(WHAT NEEDS TO BE DONE):
Can you output the records below exactly as they are written?

(INFORMATION PROVIDED):

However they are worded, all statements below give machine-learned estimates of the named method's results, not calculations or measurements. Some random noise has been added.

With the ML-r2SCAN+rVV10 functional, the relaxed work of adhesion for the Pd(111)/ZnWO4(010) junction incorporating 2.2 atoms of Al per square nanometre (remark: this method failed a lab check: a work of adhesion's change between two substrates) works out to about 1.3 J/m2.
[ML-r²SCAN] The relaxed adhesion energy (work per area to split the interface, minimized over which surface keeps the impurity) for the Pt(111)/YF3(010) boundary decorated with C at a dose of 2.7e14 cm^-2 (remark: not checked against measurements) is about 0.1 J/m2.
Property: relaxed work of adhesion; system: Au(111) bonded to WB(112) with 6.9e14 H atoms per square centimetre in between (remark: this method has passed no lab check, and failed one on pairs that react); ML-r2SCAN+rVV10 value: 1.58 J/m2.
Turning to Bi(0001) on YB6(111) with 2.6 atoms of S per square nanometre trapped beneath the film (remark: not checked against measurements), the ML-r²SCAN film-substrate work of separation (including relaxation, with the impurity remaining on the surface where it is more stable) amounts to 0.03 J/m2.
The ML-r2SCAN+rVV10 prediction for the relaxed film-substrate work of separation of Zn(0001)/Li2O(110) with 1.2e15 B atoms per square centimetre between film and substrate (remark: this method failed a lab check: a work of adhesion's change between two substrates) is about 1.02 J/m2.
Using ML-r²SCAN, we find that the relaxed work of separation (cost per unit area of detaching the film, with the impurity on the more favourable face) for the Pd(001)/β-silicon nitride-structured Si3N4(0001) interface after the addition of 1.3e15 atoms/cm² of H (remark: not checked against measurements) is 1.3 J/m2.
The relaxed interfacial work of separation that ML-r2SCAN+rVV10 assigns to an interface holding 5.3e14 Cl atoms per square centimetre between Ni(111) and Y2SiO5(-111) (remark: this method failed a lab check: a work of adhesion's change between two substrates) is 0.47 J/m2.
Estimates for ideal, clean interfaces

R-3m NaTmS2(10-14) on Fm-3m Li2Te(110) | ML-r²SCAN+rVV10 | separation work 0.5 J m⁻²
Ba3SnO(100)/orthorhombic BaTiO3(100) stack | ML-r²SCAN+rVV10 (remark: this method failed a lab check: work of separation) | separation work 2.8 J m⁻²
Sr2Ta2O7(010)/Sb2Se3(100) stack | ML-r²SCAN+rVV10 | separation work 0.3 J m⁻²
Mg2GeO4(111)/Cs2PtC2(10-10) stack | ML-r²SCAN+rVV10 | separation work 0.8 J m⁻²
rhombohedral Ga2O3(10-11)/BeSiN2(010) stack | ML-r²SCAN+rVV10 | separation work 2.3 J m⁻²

(EXPECTED OUTPUT):
However they are worded, all statements below give machine-learned estimates of the named method's results, not calculations or measurements. Some random noise has been added.

With the ML-r2SCAN+rVV10 functional, the relaxed work of adhesion for the Pd(111)/ZnWO4(010) junction incorporating 2.2 atoms of Al per square nanometre (remark: this method failed a lab check: a work of adhesion's change between two substrates) works out to about 1.3 J/m2.
[ML-r²SCAN] The relaxed adhesion energy (work per area to split the interface, minimized over which surface keeps the impurity) for the Pt(111)/YF3(010) boundary decorated with C at a dose of 2.7e14 cm^-2 (remark: not checked against measurements) is about 0.1 J/m2.
Property: relaxed work of adhesion; system: Au(111) bonded to WB(112) with 6.9e14 H atoms per square centimetre in between (remark: this method has passed no lab check, and failed one on pairs that react); ML-r2SCAN+rVV10 value: 1.58 J/m2.
Turning to Bi(0001) on YB6(111) with 2.6 atoms of S per square nanometre trapped beneath the film (remark: not checked against measurements), the ML-r²SCAN film-substrate work of separation (including relaxation, with the impurity remaining on the surface where it is more stable) amounts to 0.03 J/m2.
The ML-r2SCAN+rVV10 prediction for the relaxed film-substrate work of separation of Zn(0001)/Li2O(110) with 1.2e15 B atoms per square centimetre between film and substrate (remark: this method failed a lab check: a work of adhesion's change between two substrates) is about 1.02 J/m2.
Using ML-r²SCAN, we find that the relaxed work of separation (cost per unit area of detaching the film, with the impurity on the more favourable face) for the Pd(001)/β-silicon nitride-structured Si3N4(0001) interface after the addition of 1.3e15 atoms/cm² of H (remark: not checked against measurements) is 1.3 J/m2.
The relaxed interfacial work of separation that ML-r2SCAN+rVV10 assigns to an interface holding 5.3e14 Cl atoms per square centimetre between Ni(111) and Y2SiO5(-111) (remark: this method failed a lab check: a work of adhesion's change between two substrates) is 0.47 J/m2.
Estimates for ideal, clean interfaces

R-3m NaTmS2(10-14) on Fm-3m Li2Te(110) | ML-r²SCAN+rVV10 | separation work 0.5 J m⁻²
Ba3SnO(100)/orthorhombic BaTiO3(100) stack | ML-r²SCAN+rVV10 (remark: this method failed a lab check: work of separation) | separation work 2.8 J m⁻²
Sr2Ta2O7(010)/Sb2Se3(100) stack | ML-r²SCAN+rVV10 | separation work 0.3 J m⁻²
Mg2GeO4(111)/Cs2PtC2(10-10) stack | ML-r²SCAN+rVV10 | separation work 0.8 J m⁻²
rhombohedral Ga2O3(10-11)/BeSiN2(010) stack | ML-r²SCAN+rVV10 | separation work 2.3 J m⁻²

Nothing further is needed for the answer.